▸ **WHAT TO DO**
Give back only the lines in the records below from the one with "Mn2TeS [Pmn21] |" to the one with "(1-10) Sc7Ti4N12 surface", both inclusive, word for word.
------ INPUT RECORDS ------
YRu2Si2 [I4/mmm] | r2SCAN+rVV10 | magnetic moment: 0.00 μB/atom
Al2Si5C5N2 [R3m] | r2SCAN+rVV10 | magnetic moment: 0.00 μB/atom
(011) Sn2SiS4 surface [P21] | r2SCAN+rVV10 | surface energy: 0.28 J/m2
LiBeF3 [C2/c], (110) surface | DFT (r2SCAN) | surface energy: 0.42 J/m2
SiP4SeCl2 [P-1] | r2SCAN+rVV10 | density: 2.54 g/cm³ | energy above competing phases: 28 meV/atom | cohesive energy: 3.58 eV/atom
Ag2GaVO2(AsO4)2 [Pna21] | r2SCAN+rVV10 | formation energy: -1.54 eV/atom
KMo3Se3 [P63/m] | r2SCAN, for the best-conducting or the mean polarisation | photon energy at which transitions between bands give an ε2 of 1 for the best-conducting or the mean polarisation: 1.94 eV | energy of the lowest plasmon for the best-conducting or the mean polarisation: 0.79 eV
(0001) Y4NiRh2Pd surface [R-3m], spin-paired calculation | DFT-PBEsol | surface energy: 1.34 J/m2
Mn2TeS [Pmn21] | r2SCAN+rVV10 | bulk modulus: 39 GPa
(1-10) Sc7Ti4N12 surface [P-1] | DFT-PBEsol | surface energy: 1.46 J/m2
TmCuZnS3 [R3m], temperature: 300 | r2SCAN+rVV10 | lattice thermal conductivity in its best direction at 300 K by the Boltzmann equation in r2SCAN: 8.92 W/(m K) | mean lattice thermal conductivity with one isotope of each element at 300 K by the Boltzmann equation in r2SCAN: 8.16 W/(m K) | share of the heat-carrying phonons' scattering that is by four-phonon collisions at 300 K by the Boltzmann equation in r2SCAN: 15.3 % | free path beyond which half of the heat is carried at 300 K by the Boltzmann equation in r2SCAN: 103.4 nm | lattice thermal conductivity along a at 300 K by the Boltzmann equation in r2SCAN: 8.92 W/(m K) | lattice thermal conductivity along b at 300 K by the Boltzmann equation in r2SCAN: 8.92 W/(m K)
AgSe [Pbca], temperature: 300, bands: hse06, carriers: holes, doping: 19 | strained cells' stresses (r2SCAN) | longitudinal modulus, as AMSET was given it: 67 GPa
Co3Be4B2 [P-62m], (21-31) surface, no spin | DFT (r2SCAN) | surface energy: 2.38 J/m2
Gd2CuTiO6 [Pmc21] | r2SCAN+U | bulk modulus: 135 GPa
cubic Gd2Ge2O7 | DFT (r2SCAN) | formation energy: -2.77 eV/atom
K10Zn4Ge4SeS16 [R3m] | hybrid DFT (HSE06) | calculated band gap: 3.15 eV
WMo2Se2S4 [P3m1] | HSE06+D3 | calculated least direct gap: 1.45 eV | calculated band gap with spin-orbit coupling: 1.21 eV | density: 6.81 g/cm³ | energy above competing phases: 26 meV/atom
Pt4TeSe3 [Cm] | vdW-DF3-opt2 | density: 11.57 g/cm³ | energy above competing phases: 40 meV/atom | states at Fermi level: 0.54 per eV per atom
CoBO3 [R-3c] | DFT (r2SCAN) | density: 5.01 g/cm³ | energy above competing phases: 42 meV/atom | cohesive energy: 5.78 eV/atom
(102) MgGa2SiN4 surface [I-42m] | DFT (r2SCAN) | surface energy: 2.19 J/m2
(10-11) Y3Th6N8 surface [P-31m] | DFT (r2SCAN) | surface energy: 1.44 J/m2
(100) Ca3Co4Ge4 surface [I-43m] | DFT (r2SCAN) | surface energy: 1.37 J/m2
Be2SiO4 [I-42d], temperature: 300 | Boltzmann equation in PET-MAD, on a structure that the potential relaxed and DFT didn't | mean lattice thermal conductivity at 300 K by the Boltzmann equation in a learned potential: 89.23 W/(m K) | lattice thermal conductivity in its best direction at 300 K by the Boltzmann equation in a learned potential: 89.60 W/(m K) | lattice thermal conductivity in its worst direction at 300 K by the Boltzmann equation in a learned potential: 88.49 W/(m K) | ratio of the best direction's lattice thermal conductivity to the worst's at 300 K by the Boltzmann equation in a learned potential: 1.01 | mean lattice thermal conductivity with one isotope of each element at 300 K by the Boltzmann equation in a learned potential: 90.47 W/(m K) | mean width of the phonons, as a share of their frequency, at 300 K by the Boltzmann equation in a learned potential: 0.29 %
Au4Be3 [Im-3m] | DFT (r2SCAN) | magnetic moment: 0.00 μB/atom
Ni2B [I4/mcm], spin-orbit: if heavy | DFT (r2SCAN) | resistivity at 300 K of a square wire 8 nm wide in r2SCAN, with any correction for spin-orbit coupling: 12.0 μΩ cm
AlSe2O5F [P2/c] | r2SCAN+D4 | density: 3.81 g/cm³ | energy above competing phases: 20 meV/atom
Cd2Te3O8 [C2/c] | DFT (r2SCAN) | density: 5.38 g/cm³ | energy above competing phases: -3 meV/atom | cohesive energy: 3.65 eV/atom
CaSn4Te5 [I4/mmm] | hybrid DFT (HSE06) | calculated band gap: 0.53 eV
In2Se3 [R3m] | DFT (r2SCAN) | density: 5.47 g/cm³ | energy above competing phases: -20 meV/atom | cohesive energy: 3.16 eV/atom [experiment: In2Se3 (P63/mmc): density 5.67 g/cm³; In2Se3 (phase not stated): cohesive energy 3.05 eV per atom (heats of formation)]
CsTi6Ge2Si4Te6 [Fmmm] | DFT (r2SCAN) | shear modulus: 23 GPa | Young's modulus: 56 GPa
Cu3Sn2Sb [P63/mmc] | r2SCAN+rVV10 | magnetic moment: 0.00 μB/atom
Cs3K2SnP3 [P21/c] | r2SCAN+rVV10 | magnetic moment: 0.00 μB/atom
------
▸ **SOLUTION TO THIS EXERCISE**
Mn2TeS [Pmn21] | r2SCAN+rVV10 | bulk modulus: 39 GPa
(1-10) Sc7Ti4N12 surface [P-1] | DFT-PBEsol | surface energy: 1.46 J/m2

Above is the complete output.